• _THE PROBLEM_
A stretch of the entries below is to be set down exactly, running from the line with "monoclinic Zn2HfO4 (zinc" through the line with "Pnma, No. 62", both included, and no other line.

• _Collected data entries_
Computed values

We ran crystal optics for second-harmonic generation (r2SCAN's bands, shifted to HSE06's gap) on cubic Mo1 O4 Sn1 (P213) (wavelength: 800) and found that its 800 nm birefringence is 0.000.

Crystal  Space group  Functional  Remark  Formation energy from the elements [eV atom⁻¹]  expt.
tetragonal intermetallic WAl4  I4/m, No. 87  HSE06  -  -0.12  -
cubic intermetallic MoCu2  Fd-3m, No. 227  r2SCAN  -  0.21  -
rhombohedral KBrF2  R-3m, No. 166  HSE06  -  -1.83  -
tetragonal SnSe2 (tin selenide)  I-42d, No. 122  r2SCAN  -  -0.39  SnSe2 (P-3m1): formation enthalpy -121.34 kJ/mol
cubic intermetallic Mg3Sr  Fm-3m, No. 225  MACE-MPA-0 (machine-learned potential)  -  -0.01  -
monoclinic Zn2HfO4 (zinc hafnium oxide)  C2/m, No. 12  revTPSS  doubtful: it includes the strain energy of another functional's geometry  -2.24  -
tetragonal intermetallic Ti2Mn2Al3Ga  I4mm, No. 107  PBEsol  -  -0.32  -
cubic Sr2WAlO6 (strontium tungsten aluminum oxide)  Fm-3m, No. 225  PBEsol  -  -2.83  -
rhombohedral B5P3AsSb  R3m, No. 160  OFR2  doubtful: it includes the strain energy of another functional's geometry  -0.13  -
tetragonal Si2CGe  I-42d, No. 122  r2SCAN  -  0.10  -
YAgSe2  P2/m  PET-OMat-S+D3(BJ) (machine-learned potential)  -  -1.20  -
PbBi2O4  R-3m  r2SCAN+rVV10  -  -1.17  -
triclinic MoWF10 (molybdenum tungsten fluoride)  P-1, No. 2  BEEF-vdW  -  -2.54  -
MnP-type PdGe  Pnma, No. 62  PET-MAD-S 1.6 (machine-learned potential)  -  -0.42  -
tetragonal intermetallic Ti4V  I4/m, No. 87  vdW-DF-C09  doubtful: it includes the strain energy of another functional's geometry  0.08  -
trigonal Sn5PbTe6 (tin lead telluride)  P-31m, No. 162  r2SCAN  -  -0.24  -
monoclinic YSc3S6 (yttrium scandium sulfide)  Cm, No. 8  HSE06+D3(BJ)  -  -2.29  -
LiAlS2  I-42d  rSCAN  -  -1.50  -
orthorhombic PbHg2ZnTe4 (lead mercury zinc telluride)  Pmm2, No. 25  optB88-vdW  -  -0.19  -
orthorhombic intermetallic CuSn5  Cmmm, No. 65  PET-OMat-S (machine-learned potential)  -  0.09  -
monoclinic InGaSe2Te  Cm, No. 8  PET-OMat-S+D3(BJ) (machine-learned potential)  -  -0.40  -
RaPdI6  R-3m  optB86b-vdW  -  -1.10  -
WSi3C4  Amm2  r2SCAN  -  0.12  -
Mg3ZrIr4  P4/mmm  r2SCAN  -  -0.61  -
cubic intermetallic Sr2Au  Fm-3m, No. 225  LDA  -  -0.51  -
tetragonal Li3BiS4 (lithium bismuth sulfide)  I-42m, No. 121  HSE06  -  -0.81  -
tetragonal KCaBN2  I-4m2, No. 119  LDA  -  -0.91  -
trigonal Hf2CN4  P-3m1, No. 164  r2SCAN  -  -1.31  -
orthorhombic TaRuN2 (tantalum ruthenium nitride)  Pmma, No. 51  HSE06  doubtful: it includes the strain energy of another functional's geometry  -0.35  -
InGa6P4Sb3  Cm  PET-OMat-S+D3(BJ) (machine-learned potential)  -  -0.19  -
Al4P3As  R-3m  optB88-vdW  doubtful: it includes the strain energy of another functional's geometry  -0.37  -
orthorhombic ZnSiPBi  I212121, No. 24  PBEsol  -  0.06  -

• _EXERCISE RESULT_
monoclinic Zn2HfO4 (zinc hafnium oxide)  C2/m, No. 12  revTPSS  doubtful: it includes the strain energy of another functional's geometry  -2.24  -
tetragonal intermetallic Ti2Mn2Al3Ga  I4mm, No. 107  PBEsol  -  -0.32  -
cubic Sr2WAlO6 (strontium tungsten aluminum oxide)  Fm-3m, No. 225  PBEsol  -  -2.83  -
rhombohedral B5P3AsSb  R3m, No. 160  OFR2  doubtful: it includes the strain energy of another functional's geometry  -0.13  -
tetragonal Si2CGe  I-42d, No. 122  r2SCAN  -  0.10  -
YAgSe2  P2/m  PET-OMat-S+D3(BJ) (machine-learned potential)  -  -1.20  -
PbBi2O4  R-3m  r2SCAN+rVV10  -  -1.17  -
triclinic MoWF10 (molybdenum tungsten fluoride)  P-1, No. 2  BEEF-vdW  -  -2.54  -
MnP-type PdGe  Pnma, No. 62  PET-MAD-S 1.6 (machine-learned potential)  -  -0.42  -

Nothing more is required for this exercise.